→ What is being asked:
Every record below must be returned exactly as it was received.

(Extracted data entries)
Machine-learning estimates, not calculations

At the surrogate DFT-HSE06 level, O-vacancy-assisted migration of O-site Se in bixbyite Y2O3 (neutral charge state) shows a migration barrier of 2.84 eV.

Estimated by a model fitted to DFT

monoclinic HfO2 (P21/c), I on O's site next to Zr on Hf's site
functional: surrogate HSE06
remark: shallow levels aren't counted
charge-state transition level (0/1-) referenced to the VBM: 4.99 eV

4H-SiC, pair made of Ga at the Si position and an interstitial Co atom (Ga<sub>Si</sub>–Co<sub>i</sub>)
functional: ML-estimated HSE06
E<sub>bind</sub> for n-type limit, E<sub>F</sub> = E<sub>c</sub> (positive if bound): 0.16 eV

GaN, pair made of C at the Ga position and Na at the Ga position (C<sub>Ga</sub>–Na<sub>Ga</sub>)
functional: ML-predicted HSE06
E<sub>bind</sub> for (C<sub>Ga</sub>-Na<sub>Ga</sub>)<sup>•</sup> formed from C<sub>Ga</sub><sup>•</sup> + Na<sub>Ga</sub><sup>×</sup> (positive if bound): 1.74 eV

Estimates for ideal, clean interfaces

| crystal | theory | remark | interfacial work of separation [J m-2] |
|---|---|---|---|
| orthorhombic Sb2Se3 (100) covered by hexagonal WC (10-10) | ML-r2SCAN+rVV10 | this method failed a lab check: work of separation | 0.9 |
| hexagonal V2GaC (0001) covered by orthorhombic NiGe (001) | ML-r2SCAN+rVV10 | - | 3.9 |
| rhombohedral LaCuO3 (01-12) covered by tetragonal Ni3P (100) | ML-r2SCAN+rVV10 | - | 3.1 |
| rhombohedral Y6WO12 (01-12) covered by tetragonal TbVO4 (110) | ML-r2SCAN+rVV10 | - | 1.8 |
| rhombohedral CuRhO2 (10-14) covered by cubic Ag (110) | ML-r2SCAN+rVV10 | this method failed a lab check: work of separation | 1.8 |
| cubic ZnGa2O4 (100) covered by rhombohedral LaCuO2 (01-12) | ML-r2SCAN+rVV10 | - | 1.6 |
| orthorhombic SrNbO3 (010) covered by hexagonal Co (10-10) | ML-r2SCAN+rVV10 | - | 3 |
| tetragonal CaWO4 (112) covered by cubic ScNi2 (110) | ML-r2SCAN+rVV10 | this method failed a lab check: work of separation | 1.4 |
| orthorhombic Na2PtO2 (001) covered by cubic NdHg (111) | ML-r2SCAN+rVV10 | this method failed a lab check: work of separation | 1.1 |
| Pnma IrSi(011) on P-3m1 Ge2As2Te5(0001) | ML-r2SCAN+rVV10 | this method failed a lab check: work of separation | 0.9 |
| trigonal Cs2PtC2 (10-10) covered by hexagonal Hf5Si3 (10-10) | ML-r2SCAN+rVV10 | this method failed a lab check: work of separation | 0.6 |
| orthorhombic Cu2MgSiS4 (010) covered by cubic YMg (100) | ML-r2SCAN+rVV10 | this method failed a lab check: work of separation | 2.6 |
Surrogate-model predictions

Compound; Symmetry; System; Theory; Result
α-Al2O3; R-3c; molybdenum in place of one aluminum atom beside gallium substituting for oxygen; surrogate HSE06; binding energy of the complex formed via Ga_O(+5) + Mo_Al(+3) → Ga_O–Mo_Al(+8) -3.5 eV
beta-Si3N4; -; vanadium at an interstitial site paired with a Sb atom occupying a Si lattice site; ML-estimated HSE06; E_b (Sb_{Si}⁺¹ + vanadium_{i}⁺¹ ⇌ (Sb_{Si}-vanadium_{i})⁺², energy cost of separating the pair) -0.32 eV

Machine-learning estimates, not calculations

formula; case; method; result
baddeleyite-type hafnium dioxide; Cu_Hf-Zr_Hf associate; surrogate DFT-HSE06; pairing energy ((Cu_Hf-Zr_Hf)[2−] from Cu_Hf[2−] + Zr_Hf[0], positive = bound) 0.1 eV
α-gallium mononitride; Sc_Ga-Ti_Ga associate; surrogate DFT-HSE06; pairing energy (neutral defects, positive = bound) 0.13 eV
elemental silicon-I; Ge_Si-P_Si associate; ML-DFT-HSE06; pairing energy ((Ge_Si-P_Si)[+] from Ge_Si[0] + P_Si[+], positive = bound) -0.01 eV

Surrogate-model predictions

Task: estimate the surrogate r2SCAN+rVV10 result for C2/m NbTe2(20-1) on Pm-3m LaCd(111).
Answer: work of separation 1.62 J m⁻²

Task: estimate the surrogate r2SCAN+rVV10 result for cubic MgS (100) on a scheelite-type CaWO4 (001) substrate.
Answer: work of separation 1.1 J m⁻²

→ Output of the exercise:
Machine-learning estimates, not calculations

At the surrogate DFT-HSE06 level, O-vacancy-assisted migration of O-site Se in bixbyite Y2O3 (neutral charge state) shows a migration barrier of 2.84 eV.

Estimated by a model fitted to DFT

monoclinic HfO2 (P21/c), I on O's site next to Zr on Hf's site
functional: surrogate HSE06
remark: shallow levels aren't counted
charge-state transition level (0/1-) referenced to the VBM: 4.99 eV

4H-SiC, pair made of Ga at the Si position and an interstitial Co atom (Ga<sub>Si</sub>–Co<sub>i</sub>)
functional: ML-estimated HSE06
E<sub>bind</sub> for n-type limit, E<sub>F</sub> = E<sub>c</sub> (positive if bound): 0.16 eV

GaN, pair made of C at the Ga position and Na at the Ga position (C<sub>Ga</sub>–Na<sub>Ga</sub>)
functional: ML-predicted HSE06
E<sub>bind</sub> for (C<sub>Ga</sub>-Na<sub>Ga</sub>)<sup>•</sup> formed from C<sub>Ga</sub><sup>•</sup> + Na<sub>Ga</sub><sup>×</sup> (positive if bound): 1.74 eV

Estimates for ideal, clean interfaces

| crystal | theory | remark | interfacial work of separation [J m-2] |
|---|---|---|---|
| orthorhombic Sb2Se3 (100) covered by hexagonal WC (10-10) | ML-r2SCAN+rVV10 | this method failed a lab check: work of separation | 0.9 |
| hexagonal V2GaC (0001) covered by orthorhombic NiGe (001) | ML-r2SCAN+rVV10 | - | 3.9 |
| rhombohedral LaCuO3 (01-12) covered by tetragonal Ni3P (100) | ML-r2SCAN+rVV10 | - | 3.1 |
| rhombohedral Y6WO12 (01-12) covered by tetragonal TbVO4 (110) | ML-r2SCAN+rVV10 | - | 1.8 |
| rhombohedral CuRhO2 (10-14) covered by cubic Ag (110) | ML-r2SCAN+rVV10 | this method failed a lab check: work of separation | 1.8 |
| cubic ZnGa2O4 (100) covered by rhombohedral LaCuO2 (01-12) | ML-r2SCAN+rVV10 | - | 1.6 |
| orthorhombic SrNbO3 (010) covered by hexagonal Co (10-10) | ML-r2SCAN+rVV10 | - | 3 |
| tetragonal CaWO4 (112) covered by cubic ScNi2 (110) | ML-r2SCAN+rVV10 | this method failed a lab check: work of separation | 1.4 |
| orthorhombic Na2PtO2 (001) covered by cubic NdHg (111) | ML-r2SCAN+rVV10 | this method failed a lab check: work of separation | 1.1 |
| Pnma IrSi(011) on P-3m1 Ge2As2Te5(0001) | ML-r2SCAN+rVV10 | this method failed a lab check: work of separation | 0.9 |
| trigonal Cs2PtC2 (10-10) covered by hexagonal Hf5Si3 (10-10) | ML-r2SCAN+rVV10 | this method failed a lab check: work of separation | 0.6 |
| orthorhombic Cu2MgSiS4 (010) covered by cubic YMg (100) | ML-r2SCAN+rVV10 | this method failed a lab check: work of separation | 2.6 |
Surrogate-model predictions

Compound; Symmetry; System; Theory; Result
α-Al2O3; R-3c; molybdenum in place of one aluminum atom beside gallium substituting for oxygen; surrogate HSE06; binding energy of the complex formed via Ga_O(+5) + Mo_Al(+3) → Ga_O–Mo_Al(+8) -3.5 eV
beta-Si3N4; -; vanadium at an interstitial site paired with a Sb atom occupying a Si lattice site; ML-estimated HSE06; E_b (Sb_{Si}⁺¹ + vanadium_{i}⁺¹ ⇌ (Sb_{Si}-vanadium_{i})⁺², energy cost of separating the pair) -0.32 eV

Machine-learning estimates, not calculations

formula; case; method; result
baddeleyite-type hafnium dioxide; Cu_Hf-Zr_Hf associate; surrogate DFT-HSE06; pairing energy ((Cu_Hf-Zr_Hf)[2−] from Cu_Hf[2−] + Zr_Hf[0], positive = bound) 0.1 eV
α-gallium mononitride; Sc_Ga-Ti_Ga associate; surrogate DFT-HSE06; pairing energy (neutral defects, positive = bound) 0.13 eV
elemental silicon-I; Ge_Si-P_Si associate; ML-DFT-HSE06; pairing energy ((Ge_Si-P_Si)[+] from Ge_Si[0] + P_Si[+], positive = bound) -0.01 eV

Surrogate-model predictions

Task: estimate the surrogate r2SCAN+rVV10 result for C2/m NbTe2(20-1) on Pm-3m LaCd(111).
Answer: work of separation 1.62 J m⁻²

Task: estimate the surrogate r2SCAN+rVV10 result for cubic MgS (100) on a scheelite-type CaWO4 (001) substrate.
Answer: work of separation 1.1 J m⁻²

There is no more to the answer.